Work to complete: Wherever the word "Immm" appears in a line of the records, copy that line.

Collected data entries:

DFT results

Crystal & Symmetry & Functional & V/N [Å³ per atom] \\
\hline
Bi$_2$HfSr & R-3m & r2SCAN+rVV10 & 31.4 \\
AuRhSc & P6$_3$/mmc & DFT-r2SCAN & 16.7 \\
Ni$_3$Cs$_2$F$_8$ & C2/m & r2SCAN+U & 17.1 \\
CaMg5Ga2 & Immm & DFT-r2SCAN & 23.0 \\
TiScN$_2$ & P4/mmm & DFT-r2SCAN & 10.3 \\
AgLuS$_2$ & I4$_1$/amd & DFT-r2SCAN & 21.1 \\
ZnAuZr & P6$_3$/mmc & DFT-r2SCAN & 17.5 \\
Ni$_2$SbTe$_3$ & C2/m & DFT-r2SCAN & 22.9 \\
Ag$_3$RhCa$_4$ & R-3m & DFT-r2SCAN & 23.6 \\
SnTi$_2$Y & Cmcm & DFT-r2SCAN & 22.5 \\
CuSr$_2$N & Cmcm & DFT-r2SCAN & 23.1 \\
Tc$_2$Sr$_2$Si$_2$C & C2/m & DFT-r2SCAN & 20.4 \\
AlLaSi & I-4m2 & DFT-r2SCAN & 23.0 \\
Tl3AgMg2F9 & C2/m & DFT-r2SCAN & 14.5 \\
PdVZr$_2$N & P4/mmm & DFT-r2SCAN & 15.7 \\
TaMoRh6 & P-6m2 & DFT-r2SCAN & 14.2 \\
Pt$_2$RhCoLa$_6$ & R3 & DFT-r2SCAN & 29.9 \\
Zn$_{17}$Sc$_2$ & R-3m & DFT-r2SCAN & 14.9 \\
Ra$_2$CsI$_5$ & Immm & r2SCAN+rVV10 & 50.9 \\
UPbK$_2$Se$_4$ & P2/m & r2SCAN+rVV10 & 30.4 \\
RuMgBaP & P4/nmm & r2SCAN+rVV10 & 26.0 \\
Ru$_4$VTa$_3$ & Pmmm & DFT-r2SCAN & 15.3 \\
La2SnSi & P21/m & DFT-r2SCAN & 29.1 \\
AuCu$_2$F$_6$ & P-1 & DFT-r2SCAN & 13.5 \\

Output:
CaMg5Ga2 & Immm & DFT-r2SCAN & 23.0 \\
Ra$_2$CsI$_5$ & Immm & r2SCAN+rVV10 & 50.9 \\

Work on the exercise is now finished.